◆ Work required ◆
Look through the records below for the line holding "F27 -0.00347 -0.00197 0.00257". Write it out exactly, with each following line through the line holding "F34 0.00063 -0.00054 0.00406".

◆ Provided data ◆
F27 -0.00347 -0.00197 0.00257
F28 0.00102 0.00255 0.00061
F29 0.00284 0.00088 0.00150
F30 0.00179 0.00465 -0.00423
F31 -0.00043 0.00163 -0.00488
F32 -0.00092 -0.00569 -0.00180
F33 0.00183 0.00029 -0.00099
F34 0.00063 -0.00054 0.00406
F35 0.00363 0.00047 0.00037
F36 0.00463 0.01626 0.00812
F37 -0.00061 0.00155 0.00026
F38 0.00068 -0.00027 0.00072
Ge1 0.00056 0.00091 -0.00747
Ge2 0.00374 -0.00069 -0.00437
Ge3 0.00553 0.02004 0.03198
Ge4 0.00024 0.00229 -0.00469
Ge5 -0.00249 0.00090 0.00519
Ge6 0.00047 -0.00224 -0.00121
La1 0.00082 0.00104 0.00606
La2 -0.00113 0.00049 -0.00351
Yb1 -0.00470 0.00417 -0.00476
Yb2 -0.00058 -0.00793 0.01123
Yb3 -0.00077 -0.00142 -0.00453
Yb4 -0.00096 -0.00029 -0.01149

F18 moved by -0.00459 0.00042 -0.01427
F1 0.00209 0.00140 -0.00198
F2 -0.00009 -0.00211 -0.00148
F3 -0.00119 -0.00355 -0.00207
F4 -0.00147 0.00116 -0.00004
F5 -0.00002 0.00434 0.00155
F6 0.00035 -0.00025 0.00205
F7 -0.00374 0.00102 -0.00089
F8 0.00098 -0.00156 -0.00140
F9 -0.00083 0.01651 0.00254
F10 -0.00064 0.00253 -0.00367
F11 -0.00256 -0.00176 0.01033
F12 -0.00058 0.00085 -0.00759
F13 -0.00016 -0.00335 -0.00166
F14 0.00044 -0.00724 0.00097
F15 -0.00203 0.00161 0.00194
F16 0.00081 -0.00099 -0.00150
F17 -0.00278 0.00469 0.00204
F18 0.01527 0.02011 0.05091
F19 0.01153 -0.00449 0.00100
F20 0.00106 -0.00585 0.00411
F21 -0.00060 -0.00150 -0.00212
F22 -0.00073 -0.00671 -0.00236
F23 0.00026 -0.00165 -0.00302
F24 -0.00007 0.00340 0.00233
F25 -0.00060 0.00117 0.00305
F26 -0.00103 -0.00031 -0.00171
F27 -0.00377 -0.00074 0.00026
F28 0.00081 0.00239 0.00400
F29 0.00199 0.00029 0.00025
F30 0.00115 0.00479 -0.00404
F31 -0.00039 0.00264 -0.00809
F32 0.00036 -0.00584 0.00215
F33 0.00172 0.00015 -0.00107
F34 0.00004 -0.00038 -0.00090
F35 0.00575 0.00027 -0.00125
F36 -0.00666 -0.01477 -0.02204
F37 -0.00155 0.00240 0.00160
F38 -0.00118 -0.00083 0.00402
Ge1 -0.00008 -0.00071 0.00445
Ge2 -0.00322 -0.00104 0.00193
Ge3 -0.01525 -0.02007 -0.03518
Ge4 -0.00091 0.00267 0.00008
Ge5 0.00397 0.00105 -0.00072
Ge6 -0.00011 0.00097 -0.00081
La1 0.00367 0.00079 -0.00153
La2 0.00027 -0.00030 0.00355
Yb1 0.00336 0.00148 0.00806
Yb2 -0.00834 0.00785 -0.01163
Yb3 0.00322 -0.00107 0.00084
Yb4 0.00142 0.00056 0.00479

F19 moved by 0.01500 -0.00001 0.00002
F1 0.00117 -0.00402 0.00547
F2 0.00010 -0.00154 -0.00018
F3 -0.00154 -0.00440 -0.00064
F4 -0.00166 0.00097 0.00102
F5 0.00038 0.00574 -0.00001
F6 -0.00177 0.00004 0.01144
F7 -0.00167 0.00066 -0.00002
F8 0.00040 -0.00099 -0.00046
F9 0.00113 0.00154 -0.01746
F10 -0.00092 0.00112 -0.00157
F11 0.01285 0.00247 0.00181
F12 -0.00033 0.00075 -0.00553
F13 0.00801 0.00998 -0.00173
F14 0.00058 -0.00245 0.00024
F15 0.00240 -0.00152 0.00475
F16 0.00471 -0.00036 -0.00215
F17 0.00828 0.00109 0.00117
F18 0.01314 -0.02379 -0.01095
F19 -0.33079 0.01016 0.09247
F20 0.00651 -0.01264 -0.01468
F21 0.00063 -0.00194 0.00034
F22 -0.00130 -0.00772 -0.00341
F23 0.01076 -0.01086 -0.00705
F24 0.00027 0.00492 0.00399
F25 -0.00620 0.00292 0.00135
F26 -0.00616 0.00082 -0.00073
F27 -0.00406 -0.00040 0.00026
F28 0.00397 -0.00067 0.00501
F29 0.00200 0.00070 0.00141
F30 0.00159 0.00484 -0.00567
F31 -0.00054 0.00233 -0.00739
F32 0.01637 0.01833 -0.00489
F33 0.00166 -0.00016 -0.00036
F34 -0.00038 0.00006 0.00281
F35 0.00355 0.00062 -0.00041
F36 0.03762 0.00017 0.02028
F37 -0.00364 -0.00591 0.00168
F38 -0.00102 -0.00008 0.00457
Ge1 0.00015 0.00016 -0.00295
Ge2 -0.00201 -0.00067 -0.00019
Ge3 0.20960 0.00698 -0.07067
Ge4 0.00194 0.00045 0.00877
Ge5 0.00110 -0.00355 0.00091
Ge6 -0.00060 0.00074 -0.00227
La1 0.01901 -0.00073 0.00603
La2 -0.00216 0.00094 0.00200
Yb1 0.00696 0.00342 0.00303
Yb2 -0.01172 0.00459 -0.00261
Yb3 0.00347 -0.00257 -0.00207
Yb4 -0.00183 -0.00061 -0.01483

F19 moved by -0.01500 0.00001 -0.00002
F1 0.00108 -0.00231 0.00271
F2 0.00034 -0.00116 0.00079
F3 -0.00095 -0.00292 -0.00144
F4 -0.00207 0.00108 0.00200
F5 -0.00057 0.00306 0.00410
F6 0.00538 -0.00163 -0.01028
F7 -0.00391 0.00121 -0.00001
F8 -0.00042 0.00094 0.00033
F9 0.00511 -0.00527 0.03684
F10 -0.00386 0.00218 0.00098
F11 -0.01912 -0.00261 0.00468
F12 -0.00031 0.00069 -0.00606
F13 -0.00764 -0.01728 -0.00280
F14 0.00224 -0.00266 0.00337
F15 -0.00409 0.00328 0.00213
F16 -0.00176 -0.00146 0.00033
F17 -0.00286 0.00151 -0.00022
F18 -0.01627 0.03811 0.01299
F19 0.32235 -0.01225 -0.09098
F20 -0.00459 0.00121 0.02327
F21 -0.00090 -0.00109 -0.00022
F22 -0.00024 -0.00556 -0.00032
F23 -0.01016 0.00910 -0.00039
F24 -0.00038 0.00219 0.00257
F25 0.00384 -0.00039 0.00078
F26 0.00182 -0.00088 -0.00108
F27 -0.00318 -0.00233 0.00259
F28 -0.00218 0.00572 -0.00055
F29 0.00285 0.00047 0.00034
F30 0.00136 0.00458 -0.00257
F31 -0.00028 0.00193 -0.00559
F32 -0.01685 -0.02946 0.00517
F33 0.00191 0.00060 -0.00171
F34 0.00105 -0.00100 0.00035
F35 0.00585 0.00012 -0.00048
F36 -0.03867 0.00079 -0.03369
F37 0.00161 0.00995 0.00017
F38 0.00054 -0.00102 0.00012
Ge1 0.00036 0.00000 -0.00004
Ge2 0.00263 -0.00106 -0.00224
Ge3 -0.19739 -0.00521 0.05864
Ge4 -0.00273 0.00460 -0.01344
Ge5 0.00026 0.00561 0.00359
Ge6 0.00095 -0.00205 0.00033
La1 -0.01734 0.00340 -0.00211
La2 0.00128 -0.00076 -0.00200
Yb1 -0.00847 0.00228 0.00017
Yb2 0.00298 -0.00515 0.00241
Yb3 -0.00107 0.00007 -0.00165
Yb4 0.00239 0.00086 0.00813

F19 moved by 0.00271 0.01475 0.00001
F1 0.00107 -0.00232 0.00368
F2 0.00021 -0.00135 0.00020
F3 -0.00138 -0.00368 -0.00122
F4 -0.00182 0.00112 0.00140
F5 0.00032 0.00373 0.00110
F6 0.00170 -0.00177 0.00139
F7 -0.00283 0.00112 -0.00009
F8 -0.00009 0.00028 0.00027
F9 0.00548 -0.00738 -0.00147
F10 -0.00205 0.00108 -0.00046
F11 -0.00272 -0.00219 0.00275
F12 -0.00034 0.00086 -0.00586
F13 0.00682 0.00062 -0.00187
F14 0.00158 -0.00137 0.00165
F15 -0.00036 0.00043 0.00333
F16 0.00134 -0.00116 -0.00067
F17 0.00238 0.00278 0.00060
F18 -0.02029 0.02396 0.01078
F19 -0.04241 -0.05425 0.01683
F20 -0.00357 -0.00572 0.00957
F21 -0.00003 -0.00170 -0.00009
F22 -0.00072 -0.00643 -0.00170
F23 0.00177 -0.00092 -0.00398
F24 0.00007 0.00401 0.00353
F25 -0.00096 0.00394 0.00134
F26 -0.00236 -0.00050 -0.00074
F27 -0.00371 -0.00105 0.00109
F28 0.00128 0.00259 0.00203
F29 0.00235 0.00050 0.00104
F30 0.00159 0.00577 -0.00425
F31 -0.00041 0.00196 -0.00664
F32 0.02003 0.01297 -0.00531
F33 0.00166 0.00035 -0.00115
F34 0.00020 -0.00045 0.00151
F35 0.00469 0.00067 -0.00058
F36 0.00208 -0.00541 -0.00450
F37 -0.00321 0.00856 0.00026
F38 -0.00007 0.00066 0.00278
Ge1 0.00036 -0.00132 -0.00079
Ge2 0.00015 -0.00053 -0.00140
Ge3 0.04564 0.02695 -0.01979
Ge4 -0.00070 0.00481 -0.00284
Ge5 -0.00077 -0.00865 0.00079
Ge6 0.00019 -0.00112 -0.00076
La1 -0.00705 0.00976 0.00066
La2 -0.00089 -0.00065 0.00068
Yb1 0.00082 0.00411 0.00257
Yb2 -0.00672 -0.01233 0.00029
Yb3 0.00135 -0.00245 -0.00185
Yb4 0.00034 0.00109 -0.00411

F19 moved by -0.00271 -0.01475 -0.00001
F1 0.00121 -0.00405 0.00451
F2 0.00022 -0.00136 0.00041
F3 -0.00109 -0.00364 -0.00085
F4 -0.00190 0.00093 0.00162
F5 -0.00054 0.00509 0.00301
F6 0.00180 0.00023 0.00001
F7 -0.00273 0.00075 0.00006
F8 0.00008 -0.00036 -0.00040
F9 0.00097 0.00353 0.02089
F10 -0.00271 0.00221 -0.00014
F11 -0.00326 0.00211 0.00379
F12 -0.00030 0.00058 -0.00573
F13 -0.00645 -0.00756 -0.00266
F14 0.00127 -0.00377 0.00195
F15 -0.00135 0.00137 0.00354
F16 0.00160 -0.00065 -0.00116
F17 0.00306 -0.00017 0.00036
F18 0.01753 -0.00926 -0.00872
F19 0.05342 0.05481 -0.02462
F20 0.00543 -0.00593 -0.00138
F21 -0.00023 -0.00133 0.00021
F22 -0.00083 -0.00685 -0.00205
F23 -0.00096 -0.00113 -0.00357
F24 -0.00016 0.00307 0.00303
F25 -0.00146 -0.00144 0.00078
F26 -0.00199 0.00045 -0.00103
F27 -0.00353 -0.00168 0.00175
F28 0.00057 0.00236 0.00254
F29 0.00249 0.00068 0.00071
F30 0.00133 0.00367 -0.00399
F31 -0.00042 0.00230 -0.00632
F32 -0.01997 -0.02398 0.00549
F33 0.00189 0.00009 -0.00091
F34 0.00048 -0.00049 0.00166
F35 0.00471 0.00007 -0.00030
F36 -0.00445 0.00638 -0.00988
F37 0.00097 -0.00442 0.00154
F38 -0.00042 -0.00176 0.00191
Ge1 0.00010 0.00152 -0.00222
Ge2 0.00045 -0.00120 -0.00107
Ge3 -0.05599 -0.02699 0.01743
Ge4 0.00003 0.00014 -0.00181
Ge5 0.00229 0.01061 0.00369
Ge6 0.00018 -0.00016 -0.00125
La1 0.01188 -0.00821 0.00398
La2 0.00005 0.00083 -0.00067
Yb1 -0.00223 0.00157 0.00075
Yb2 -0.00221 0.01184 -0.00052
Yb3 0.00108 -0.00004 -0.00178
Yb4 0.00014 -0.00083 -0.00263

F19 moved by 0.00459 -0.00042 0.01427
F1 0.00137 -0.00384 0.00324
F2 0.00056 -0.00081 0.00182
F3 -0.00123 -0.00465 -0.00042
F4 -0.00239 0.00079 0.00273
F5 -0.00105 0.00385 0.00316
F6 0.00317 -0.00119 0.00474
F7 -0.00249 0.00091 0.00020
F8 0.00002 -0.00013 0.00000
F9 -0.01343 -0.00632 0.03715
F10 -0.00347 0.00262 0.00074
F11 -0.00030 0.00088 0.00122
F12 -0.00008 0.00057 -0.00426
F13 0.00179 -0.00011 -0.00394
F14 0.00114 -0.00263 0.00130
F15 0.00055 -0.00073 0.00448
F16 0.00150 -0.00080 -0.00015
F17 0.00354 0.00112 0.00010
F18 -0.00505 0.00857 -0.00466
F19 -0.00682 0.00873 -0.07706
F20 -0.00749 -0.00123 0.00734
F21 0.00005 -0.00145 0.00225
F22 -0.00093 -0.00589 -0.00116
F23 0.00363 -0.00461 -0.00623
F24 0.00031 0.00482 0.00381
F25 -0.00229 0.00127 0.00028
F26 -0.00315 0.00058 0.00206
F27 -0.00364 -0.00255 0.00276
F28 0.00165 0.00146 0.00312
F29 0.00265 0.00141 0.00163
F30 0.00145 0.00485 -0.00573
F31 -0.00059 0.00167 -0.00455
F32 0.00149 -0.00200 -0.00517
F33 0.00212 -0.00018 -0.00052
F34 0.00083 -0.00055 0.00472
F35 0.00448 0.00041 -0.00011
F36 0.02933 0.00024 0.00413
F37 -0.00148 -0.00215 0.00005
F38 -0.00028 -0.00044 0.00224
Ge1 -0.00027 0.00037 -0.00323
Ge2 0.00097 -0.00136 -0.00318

--

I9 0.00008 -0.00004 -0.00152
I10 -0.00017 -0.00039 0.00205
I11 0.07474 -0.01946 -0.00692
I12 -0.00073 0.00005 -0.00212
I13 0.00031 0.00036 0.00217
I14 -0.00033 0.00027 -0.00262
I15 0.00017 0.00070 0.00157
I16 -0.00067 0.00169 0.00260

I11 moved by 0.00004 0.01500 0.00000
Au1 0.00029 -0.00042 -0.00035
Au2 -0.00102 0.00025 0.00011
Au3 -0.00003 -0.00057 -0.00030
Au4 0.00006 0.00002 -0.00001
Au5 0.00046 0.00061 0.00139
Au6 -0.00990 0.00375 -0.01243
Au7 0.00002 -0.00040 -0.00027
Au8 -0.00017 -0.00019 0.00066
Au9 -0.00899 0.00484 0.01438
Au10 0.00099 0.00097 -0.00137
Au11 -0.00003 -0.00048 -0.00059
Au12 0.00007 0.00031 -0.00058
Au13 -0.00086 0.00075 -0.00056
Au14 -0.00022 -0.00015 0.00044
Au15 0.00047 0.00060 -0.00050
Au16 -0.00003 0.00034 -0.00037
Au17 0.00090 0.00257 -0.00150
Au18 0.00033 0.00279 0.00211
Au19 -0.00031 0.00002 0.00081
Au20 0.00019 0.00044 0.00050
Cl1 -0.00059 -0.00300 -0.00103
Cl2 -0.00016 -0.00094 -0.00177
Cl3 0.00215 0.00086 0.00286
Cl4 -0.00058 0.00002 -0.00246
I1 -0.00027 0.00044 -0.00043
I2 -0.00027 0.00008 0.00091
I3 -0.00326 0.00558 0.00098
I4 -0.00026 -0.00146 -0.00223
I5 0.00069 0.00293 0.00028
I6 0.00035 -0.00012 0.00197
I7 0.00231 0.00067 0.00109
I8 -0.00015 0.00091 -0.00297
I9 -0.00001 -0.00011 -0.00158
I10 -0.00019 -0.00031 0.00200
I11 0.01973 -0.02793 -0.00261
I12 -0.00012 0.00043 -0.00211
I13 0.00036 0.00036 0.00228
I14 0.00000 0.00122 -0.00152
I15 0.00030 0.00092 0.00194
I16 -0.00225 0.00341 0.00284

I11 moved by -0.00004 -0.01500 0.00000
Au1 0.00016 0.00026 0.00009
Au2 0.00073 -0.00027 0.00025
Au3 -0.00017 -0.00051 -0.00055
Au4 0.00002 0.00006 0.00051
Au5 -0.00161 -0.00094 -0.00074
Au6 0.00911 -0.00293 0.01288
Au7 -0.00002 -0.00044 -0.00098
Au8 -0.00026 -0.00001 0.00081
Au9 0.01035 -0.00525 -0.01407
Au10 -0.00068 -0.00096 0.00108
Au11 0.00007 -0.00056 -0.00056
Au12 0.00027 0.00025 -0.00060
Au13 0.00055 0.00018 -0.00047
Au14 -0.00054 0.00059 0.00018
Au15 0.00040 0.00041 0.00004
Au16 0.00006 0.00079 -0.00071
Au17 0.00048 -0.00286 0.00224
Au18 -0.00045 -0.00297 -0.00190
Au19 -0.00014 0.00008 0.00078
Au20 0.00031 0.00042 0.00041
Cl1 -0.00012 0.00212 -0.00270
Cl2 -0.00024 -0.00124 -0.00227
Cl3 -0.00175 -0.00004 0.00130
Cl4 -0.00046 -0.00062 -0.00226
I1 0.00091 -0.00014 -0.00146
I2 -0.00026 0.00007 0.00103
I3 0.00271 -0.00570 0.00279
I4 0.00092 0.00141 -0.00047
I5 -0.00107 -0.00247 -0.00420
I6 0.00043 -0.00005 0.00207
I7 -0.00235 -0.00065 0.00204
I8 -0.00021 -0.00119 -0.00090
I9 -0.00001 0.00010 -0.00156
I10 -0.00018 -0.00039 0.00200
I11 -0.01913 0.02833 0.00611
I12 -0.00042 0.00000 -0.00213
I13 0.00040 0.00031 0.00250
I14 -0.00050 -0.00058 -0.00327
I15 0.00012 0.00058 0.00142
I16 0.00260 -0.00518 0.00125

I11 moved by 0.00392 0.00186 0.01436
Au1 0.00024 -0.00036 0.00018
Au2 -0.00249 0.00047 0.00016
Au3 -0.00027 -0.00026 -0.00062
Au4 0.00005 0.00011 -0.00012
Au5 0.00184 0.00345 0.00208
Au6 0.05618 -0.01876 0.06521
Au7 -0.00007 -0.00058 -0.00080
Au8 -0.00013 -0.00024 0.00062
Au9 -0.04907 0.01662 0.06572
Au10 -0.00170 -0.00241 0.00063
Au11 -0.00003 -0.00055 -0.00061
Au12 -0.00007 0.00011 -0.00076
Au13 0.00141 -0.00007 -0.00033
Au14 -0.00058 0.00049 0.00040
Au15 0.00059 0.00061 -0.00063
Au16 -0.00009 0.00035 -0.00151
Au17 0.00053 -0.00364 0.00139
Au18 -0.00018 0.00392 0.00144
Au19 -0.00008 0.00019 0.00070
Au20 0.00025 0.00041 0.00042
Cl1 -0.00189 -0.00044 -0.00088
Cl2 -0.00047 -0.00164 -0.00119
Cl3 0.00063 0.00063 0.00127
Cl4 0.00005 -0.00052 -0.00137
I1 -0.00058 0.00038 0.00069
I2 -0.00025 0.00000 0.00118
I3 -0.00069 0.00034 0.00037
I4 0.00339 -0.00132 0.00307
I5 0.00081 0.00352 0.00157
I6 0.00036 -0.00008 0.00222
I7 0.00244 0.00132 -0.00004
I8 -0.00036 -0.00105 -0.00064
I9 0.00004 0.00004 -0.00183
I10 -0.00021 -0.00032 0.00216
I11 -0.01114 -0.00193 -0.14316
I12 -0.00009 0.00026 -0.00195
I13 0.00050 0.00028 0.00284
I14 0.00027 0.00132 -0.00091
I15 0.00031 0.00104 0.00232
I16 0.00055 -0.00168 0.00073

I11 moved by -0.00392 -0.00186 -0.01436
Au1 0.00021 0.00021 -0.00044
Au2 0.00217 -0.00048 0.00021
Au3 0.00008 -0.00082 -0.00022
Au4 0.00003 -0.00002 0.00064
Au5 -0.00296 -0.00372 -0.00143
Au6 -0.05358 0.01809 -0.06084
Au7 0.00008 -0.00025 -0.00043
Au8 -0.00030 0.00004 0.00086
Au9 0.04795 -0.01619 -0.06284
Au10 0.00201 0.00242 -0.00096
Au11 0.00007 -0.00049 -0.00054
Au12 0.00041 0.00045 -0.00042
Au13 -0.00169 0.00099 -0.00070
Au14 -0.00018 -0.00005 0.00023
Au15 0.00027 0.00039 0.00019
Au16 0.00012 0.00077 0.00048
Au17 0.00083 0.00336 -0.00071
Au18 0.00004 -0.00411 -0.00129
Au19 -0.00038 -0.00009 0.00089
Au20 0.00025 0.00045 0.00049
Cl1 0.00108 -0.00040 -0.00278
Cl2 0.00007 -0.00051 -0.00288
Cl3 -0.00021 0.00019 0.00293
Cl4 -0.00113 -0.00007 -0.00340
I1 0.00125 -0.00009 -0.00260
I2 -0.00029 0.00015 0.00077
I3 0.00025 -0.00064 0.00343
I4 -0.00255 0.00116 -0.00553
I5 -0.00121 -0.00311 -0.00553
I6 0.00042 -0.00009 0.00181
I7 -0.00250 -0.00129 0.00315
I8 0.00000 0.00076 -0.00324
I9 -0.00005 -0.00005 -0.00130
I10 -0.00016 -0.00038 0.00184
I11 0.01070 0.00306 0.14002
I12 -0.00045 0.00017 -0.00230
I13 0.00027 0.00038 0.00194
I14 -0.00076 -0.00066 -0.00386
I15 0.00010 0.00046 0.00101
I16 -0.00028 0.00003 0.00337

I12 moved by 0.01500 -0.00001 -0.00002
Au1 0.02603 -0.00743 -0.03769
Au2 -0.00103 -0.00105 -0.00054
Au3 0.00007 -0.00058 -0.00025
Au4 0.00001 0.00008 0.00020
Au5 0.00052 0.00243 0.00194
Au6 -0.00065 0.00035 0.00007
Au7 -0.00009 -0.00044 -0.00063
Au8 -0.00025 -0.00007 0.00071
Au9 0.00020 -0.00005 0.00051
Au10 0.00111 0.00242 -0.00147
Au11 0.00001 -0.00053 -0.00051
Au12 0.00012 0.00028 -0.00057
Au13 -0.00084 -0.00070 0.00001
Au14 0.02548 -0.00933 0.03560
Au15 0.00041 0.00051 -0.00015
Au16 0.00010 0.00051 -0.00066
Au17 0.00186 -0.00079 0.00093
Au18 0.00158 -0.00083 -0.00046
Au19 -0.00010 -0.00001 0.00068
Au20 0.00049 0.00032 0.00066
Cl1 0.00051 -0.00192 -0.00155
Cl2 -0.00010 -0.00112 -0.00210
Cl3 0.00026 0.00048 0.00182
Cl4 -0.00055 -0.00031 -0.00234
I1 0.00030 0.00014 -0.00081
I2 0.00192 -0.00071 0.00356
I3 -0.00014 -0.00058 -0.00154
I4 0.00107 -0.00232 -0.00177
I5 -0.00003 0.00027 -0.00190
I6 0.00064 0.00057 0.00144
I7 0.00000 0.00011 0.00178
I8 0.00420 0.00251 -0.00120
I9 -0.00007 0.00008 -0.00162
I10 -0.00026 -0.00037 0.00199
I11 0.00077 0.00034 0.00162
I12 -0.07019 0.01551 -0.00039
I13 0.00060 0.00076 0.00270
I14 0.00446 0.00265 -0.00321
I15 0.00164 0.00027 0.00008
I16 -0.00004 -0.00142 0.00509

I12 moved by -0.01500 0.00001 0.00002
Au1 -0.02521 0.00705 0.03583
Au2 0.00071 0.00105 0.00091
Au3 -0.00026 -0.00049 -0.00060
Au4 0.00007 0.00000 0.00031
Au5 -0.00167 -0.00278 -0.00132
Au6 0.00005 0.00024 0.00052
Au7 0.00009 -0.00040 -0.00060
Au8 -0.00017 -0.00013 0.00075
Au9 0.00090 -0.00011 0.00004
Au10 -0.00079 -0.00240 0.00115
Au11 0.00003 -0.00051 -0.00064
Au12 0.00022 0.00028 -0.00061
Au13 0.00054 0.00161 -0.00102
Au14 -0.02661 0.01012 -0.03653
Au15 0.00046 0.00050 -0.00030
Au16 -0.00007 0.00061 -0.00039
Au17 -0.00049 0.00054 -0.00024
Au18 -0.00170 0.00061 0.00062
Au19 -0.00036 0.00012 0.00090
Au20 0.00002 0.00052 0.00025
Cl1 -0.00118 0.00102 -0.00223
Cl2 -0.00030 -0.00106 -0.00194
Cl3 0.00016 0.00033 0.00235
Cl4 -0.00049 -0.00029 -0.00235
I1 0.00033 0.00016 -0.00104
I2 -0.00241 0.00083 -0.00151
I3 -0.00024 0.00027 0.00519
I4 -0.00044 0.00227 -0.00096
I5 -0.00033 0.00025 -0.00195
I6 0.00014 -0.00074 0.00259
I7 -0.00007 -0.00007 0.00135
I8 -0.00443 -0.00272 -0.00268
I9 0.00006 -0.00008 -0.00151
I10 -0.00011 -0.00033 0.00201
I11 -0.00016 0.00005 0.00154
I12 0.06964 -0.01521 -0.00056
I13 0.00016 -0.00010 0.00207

--

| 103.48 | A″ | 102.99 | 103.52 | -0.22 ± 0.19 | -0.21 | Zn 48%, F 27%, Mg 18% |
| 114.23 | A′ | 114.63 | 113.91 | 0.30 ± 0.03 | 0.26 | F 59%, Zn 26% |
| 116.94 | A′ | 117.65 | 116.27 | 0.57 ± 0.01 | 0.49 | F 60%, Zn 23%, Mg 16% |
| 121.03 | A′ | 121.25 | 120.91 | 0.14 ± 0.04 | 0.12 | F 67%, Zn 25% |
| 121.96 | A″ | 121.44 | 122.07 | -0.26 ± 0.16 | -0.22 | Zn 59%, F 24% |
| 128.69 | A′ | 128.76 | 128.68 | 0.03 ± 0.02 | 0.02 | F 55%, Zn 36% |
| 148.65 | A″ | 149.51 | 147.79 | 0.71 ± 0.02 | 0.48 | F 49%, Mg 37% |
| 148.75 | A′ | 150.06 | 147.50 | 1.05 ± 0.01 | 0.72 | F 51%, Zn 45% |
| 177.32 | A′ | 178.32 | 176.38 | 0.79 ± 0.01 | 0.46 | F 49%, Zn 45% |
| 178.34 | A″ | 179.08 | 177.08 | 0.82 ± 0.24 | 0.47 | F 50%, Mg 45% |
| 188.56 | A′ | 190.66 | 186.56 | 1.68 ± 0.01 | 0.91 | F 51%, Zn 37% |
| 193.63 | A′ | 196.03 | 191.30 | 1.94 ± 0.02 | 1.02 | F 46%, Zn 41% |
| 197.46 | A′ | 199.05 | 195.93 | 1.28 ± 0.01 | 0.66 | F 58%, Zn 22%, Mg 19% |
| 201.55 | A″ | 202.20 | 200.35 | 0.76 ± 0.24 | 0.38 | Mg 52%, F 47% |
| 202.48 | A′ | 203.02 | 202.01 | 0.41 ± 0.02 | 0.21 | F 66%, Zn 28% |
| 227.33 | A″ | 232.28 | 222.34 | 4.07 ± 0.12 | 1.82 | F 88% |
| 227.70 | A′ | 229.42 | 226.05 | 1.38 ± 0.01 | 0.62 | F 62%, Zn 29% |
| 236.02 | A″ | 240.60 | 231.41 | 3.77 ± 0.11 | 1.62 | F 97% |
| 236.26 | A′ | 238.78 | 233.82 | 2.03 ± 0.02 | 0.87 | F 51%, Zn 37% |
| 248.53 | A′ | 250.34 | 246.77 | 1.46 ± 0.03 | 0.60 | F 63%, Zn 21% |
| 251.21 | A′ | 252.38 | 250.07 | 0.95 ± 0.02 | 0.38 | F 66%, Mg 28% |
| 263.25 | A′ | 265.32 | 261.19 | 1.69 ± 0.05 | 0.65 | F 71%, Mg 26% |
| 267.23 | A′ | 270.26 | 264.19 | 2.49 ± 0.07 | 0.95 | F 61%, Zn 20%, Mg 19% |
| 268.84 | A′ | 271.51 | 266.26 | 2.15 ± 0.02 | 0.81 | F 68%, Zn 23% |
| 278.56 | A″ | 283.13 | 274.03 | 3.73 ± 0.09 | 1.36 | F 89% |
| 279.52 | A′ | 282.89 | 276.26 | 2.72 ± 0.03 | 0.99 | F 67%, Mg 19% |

◆ Output for this task ◆
F27 -0.00347 -0.00197 0.00257
F28 0.00102 0.00255 0.00061
F29 0.00284 0.00088 0.00150
F30 0.00179 0.00465 -0.00423
F31 -0.00043 0.00163 -0.00488
F32 -0.00092 -0.00569 -0.00180
F33 0.00183 0.00029 -0.00099
F34 0.00063 -0.00054 0.00406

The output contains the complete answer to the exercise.